PROMPT:
Select all lines in the records that include "perovskite".

Items from a data source:
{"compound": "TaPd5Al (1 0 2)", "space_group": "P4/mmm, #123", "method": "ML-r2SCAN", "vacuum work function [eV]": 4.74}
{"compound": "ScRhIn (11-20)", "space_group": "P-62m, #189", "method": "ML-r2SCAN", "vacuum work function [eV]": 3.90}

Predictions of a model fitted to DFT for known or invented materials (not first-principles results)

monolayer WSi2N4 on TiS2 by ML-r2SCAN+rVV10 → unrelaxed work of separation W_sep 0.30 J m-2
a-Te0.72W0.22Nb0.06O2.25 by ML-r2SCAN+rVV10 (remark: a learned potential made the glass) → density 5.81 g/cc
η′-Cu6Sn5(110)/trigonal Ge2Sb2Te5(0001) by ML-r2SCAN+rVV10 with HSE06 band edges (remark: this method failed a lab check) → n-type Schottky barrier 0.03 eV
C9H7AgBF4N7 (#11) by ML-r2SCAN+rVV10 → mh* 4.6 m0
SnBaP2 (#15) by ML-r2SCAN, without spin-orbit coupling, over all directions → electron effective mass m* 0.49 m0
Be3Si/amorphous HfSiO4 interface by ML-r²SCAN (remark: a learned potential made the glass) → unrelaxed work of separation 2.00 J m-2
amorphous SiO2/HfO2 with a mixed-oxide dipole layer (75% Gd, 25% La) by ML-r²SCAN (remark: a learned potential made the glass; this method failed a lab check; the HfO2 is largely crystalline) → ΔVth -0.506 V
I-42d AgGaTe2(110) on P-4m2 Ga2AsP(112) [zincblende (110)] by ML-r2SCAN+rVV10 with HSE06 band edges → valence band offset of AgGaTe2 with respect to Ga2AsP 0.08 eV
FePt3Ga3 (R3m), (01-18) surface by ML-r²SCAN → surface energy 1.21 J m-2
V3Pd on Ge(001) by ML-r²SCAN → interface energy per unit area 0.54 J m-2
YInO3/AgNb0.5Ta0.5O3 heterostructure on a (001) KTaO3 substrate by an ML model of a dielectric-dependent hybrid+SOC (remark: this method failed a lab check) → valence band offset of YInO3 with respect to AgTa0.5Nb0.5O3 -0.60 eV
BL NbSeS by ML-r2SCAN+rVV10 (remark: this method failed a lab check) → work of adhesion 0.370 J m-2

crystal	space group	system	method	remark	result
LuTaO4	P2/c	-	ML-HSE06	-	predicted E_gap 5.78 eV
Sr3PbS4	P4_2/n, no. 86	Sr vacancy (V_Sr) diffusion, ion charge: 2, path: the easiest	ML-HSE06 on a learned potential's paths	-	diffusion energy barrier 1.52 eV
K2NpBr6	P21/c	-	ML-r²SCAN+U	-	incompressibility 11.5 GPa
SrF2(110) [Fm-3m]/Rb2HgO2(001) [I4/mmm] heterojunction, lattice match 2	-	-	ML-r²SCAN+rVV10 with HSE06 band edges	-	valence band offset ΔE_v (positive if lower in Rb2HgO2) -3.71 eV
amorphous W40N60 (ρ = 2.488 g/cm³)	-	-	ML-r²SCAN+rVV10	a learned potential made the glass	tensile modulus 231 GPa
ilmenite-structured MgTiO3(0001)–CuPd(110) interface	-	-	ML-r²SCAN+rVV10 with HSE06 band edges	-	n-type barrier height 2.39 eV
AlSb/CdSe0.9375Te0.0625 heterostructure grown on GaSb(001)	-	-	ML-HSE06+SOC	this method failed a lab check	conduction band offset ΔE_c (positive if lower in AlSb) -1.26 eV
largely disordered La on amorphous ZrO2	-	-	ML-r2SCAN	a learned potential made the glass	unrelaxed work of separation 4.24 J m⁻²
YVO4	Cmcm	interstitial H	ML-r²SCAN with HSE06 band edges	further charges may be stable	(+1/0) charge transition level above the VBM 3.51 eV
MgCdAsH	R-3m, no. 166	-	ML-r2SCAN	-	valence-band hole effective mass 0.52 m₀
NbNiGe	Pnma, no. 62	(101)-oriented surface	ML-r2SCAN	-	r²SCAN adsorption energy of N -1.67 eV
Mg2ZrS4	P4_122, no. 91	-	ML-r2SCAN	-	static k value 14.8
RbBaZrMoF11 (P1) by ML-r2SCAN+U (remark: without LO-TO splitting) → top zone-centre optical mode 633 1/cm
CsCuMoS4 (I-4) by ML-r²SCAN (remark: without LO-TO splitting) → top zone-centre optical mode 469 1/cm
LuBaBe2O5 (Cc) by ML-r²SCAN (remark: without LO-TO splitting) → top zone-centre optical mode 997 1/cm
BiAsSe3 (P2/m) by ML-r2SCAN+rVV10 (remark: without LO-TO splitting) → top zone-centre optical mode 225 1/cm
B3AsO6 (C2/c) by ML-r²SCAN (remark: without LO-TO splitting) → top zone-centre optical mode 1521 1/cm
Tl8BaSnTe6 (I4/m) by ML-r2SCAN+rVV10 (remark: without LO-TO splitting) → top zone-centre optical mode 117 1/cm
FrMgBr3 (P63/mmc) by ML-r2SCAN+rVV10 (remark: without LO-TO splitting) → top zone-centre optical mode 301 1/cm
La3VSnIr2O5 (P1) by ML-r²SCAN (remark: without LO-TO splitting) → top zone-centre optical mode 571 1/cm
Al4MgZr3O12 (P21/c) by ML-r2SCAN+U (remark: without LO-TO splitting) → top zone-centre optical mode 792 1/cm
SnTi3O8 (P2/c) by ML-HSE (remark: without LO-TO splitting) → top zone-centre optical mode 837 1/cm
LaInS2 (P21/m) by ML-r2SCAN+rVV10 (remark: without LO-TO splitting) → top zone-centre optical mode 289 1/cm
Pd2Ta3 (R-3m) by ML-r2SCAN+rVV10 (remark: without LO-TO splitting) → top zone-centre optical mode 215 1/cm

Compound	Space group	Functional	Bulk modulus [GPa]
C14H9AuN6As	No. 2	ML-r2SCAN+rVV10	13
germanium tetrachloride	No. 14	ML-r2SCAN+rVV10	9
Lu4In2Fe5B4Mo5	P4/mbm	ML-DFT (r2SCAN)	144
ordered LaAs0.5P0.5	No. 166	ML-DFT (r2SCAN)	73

...

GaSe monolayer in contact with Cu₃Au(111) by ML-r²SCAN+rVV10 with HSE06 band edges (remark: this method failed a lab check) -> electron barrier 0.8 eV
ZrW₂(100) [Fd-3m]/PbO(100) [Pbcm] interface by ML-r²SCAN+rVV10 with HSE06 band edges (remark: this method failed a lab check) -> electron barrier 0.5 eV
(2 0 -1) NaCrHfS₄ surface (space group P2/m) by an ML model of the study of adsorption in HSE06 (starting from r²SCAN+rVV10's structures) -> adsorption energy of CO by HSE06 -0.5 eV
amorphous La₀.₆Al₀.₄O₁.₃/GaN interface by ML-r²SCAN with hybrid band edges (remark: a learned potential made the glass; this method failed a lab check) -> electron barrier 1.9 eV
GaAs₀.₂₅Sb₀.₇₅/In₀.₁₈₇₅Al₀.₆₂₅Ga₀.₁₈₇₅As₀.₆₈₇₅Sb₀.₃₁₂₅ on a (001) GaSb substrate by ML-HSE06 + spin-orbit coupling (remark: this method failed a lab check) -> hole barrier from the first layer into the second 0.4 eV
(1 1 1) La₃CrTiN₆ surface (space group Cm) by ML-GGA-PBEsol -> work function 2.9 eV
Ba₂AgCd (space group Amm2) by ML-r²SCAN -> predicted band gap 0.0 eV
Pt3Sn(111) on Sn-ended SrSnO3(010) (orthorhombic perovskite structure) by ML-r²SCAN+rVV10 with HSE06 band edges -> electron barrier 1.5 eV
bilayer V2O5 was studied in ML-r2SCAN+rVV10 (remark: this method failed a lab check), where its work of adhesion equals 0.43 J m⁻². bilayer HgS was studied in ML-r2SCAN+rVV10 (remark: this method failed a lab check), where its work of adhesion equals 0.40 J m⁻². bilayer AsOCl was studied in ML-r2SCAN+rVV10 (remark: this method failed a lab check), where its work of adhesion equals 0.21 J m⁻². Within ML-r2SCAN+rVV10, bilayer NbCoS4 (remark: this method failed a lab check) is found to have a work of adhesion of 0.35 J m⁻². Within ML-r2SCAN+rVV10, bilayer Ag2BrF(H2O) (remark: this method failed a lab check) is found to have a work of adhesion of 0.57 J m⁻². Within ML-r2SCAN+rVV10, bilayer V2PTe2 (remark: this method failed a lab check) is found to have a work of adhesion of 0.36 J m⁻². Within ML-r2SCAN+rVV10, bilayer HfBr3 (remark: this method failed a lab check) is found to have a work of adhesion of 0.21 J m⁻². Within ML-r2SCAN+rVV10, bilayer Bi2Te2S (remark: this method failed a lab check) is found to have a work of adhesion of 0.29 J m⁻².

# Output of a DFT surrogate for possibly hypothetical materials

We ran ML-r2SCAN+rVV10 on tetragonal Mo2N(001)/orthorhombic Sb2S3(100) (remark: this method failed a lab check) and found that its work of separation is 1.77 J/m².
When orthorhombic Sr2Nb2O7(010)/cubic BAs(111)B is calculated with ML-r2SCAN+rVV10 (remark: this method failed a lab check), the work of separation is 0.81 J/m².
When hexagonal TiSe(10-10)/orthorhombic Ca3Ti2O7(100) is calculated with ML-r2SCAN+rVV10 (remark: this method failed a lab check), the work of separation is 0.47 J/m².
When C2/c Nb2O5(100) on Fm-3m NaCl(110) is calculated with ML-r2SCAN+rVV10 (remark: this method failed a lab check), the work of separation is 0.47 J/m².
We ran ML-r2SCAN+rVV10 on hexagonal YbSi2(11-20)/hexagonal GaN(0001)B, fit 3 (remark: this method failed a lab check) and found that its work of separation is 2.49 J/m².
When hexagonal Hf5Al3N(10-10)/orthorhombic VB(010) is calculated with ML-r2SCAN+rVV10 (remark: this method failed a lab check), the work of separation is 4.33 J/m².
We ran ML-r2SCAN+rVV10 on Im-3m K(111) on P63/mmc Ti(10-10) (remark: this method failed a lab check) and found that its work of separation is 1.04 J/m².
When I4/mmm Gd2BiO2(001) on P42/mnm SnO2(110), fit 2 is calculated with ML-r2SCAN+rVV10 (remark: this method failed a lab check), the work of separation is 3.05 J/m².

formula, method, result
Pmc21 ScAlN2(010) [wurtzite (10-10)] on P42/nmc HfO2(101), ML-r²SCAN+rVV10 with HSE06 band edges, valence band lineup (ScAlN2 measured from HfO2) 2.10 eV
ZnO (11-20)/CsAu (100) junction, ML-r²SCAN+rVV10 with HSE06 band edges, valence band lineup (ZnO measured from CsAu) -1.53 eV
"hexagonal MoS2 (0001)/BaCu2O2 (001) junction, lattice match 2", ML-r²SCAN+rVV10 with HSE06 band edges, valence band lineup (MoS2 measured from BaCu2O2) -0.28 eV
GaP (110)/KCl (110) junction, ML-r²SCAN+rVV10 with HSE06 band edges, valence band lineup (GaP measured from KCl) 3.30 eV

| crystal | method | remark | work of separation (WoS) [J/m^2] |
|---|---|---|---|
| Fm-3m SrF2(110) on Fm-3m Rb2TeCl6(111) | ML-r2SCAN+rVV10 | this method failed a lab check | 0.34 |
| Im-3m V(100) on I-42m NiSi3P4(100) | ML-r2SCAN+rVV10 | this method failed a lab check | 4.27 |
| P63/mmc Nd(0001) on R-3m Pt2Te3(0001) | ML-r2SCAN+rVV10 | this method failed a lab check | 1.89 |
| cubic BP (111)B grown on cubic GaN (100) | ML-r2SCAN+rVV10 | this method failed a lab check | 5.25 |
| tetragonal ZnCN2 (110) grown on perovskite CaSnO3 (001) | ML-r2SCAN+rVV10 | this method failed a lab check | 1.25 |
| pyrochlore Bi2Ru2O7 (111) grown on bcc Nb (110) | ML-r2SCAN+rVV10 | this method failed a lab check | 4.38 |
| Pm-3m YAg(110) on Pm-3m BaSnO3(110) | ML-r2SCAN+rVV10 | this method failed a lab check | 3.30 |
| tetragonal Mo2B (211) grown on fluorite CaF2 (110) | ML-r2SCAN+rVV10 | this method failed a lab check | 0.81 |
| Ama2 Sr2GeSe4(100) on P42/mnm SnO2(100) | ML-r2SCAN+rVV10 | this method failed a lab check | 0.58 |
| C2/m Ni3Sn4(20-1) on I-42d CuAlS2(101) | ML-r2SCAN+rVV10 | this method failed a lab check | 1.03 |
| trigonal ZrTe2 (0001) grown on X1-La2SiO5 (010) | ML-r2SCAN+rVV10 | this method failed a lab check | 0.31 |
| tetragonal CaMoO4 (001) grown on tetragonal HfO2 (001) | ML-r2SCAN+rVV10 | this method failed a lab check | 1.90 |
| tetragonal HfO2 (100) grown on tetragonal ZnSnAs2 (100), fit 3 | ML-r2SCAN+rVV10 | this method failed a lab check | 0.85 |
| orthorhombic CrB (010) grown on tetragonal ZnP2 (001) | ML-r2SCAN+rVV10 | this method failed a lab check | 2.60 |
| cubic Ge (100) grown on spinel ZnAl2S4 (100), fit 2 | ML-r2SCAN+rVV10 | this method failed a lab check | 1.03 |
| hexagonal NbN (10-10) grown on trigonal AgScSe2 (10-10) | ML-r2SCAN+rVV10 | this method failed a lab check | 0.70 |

OUTPUT OF THE EXERCISE:
Pt3Sn(111) on Sn-ended SrSnO3(010) (orthorhombic perovskite structure) by ML-r²SCAN+rVV10 with HSE06 band edges -> electron barrier 1.5 eV
| tetragonal ZnCN2 (110) grown on perovskite CaSnO3 (001) | ML-r2SCAN+rVV10 | this method failed a lab check | 1.25 |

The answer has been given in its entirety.